Work required:
Copy exactly the lines from the start of the data below through the one that carries "With r2SCAN with spin–orbit coupling, we", and only those.

The data:
First-principles data

With r2SCAN with spin–orbit coupling, we obtain for Zr₂(PO₄)₂(SO₄) (space group Cc) a valence spin splitting of 1 meV and a conduction spin splitting of 26 meV.
Calculations on Na₂SnF₄ (space group C2/c) with r2SCAN with spin–orbit coupling yield a valence spin splitting of 0.00 meV, a valence spin splitting coefficient α of 0.00 eV Å, a conduction spin splitting of 0.00 meV and a conduction spin splitting coefficient α of 0.00 eV Å.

Output of the task:
First-principles data

With r2SCAN with spin–orbit coupling, we obtain for Zr₂(PO₄)₂(SO₄) (space group Cc) a valence spin splitting of 1 meV and a conduction spin splitting of 26 meV.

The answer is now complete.